→ BRIEF
Please state in a single number how many lines of the entries below include the word "fold".

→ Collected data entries
r2SCAN+rVV10 run on In4PtMg (I4/mcm), Al incorporated on the Pt sublattice (AlPt), 1 out of 4 finished: average DOS within approximately ±0.4 eV of the Fermi level = 0.278 states/eV per atom
mBEEF run on Cd3Sn2SeTe4 (I4/mmm) finished: average DOS within approximately ±0.4 eV of the Fermi level = 0.196 states/eV per atom
r²SCAN run on ZnAgScY (F-43m), Hg incorporated on the Zn sublattice (HgZn), 1 out of 8 finished: average DOS within approximately ±0.4 eV of the Fermi level = 0.770 states/eV per atom
GGA-PBEsol run on Rh2SrP2 (I4/mmm), As incorporated on the P sublattice (AsP), 1 out of 10 finished: average DOS within approximately ±0.4 eV of the Fermi level = 0.631 states/eV per atom
GGA-PBEsol run on MnMoNb6 (Cmmm) finished: average DOS within approximately ±0.4 eV of the Fermi level = 0.891 states/eV per atom
rVV10 run on V2Sn2SSe7 (Cm), P substituting for Se (site 5 of 7), 7.14% P finished: average DOS within approximately ±0.4 eV of the Fermi level = 0.475 states/eV per atom, spin polarization around the Fermi energy = 13.79 %, net magnetic moment of the simulation cell (spin only) = 0.942 μB, max. atomic spin moment m_s = 0.724 μB
GGA-PBEsol run on Zn7AuPt2 (P3m1), Co incorporated on the Pt sublattice (CoPt) (8-fold site), 1 out of 6 finished: average DOS within approximately ±0.4 eV of the Fermi level = 0.362 states/eV per atom
r²SCAN run on Al2GaLa5 (I4/mcm), Zn incorporated on the Al sublattice (ZnAl), 1 out of 8 finished: average DOS within approximately ±0.4 eV of the Fermi level = 0.984 states/eV per atom
HSE run on Ga3PdRh2Sc3 (P31m), neutral Rh on the Ga site (RhGa), 27-site supercell finished: average DOS within approximately ±0.4 eV of the Fermi level = 0.472 states/eV per atom
r²SCAN run on Ni12Ti (I4/mmm), Al incorporated on the Ni sublattice (AlNi) (12-fold site), 1 out of 24 finished: average DOS within approximately ±0.4 eV of the Fermi level = 1.211 states/eV per atom, spin polarization around the Fermi energy = -55.99 %, net magnetic moment of the simulation cell (spin only) = 9.909 μB, max. atomic spin moment m_s = 0.631 μB
r²SCAN run on CuPdPtCo (P4mm), Ga incorporated on the Cu sublattice (GaCu), 1 out of 8 finished: average DOS within approximately ±0.4 eV of the Fermi level = 0.667 states/eV per atom, spin polarization around the Fermi energy = -52.80 %, net magnetic moment of the simulation cell (spin only) = 20.61 μB, max. atomic spin moment m_s = 2.224 μB
GGA-PBEsol run on Cu4YCa2Ge4 (C2/m) finished: average DOS within approximately ±0.4 eV of the Fermi level = 0.408 states/eV per atom
r²SCAN run on PtNiCo2B4 (Cm) finished: average DOS within approximately ±0.4 eV of the Fermi level = 0.404 states/eV per atom, shear modulus (VRH average) = 109.7 GPa, Young's modulus (Voigt–Reuss–Hill average) = 292.9 GPa, ν_H = 0.335, longitudinal sound speed in the polycrystalline material = 6.612 km s⁻¹, transverse wave speed c_T in a polycrystalline solid = 3.294 km s⁻¹
HSE run on MnTa3 (P4/mmm), vanadium incorporated on the Ta sublattice (13-fold site), 1 out of 24 finished: average DOS within approximately ±0.4 eV of the Fermi level = 0.525 states/eV per atom
MS-B86bl run on MnYb2Se4 (I41/amd), Bi incorporated on the Mn sublattice (BiMn), 1 out of 4 (remark: 4f moments left out) finished: average DOS within approximately ±0.4 eV of the Fermi level = 0.221 states/eV per atom, spin polarization around the Fermi energy = -33.10 %, net magnetic moment of the simulation cell (spin only) = 14.65 μB, max. atomic spin moment m_s = 4.326 μB
TM run on B20 nickel monosilicide (P213) finished: average DOS within approximately ±0.4 eV of the Fermi level = 0.351 states/eV per atom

→ TASK OUTPUT
3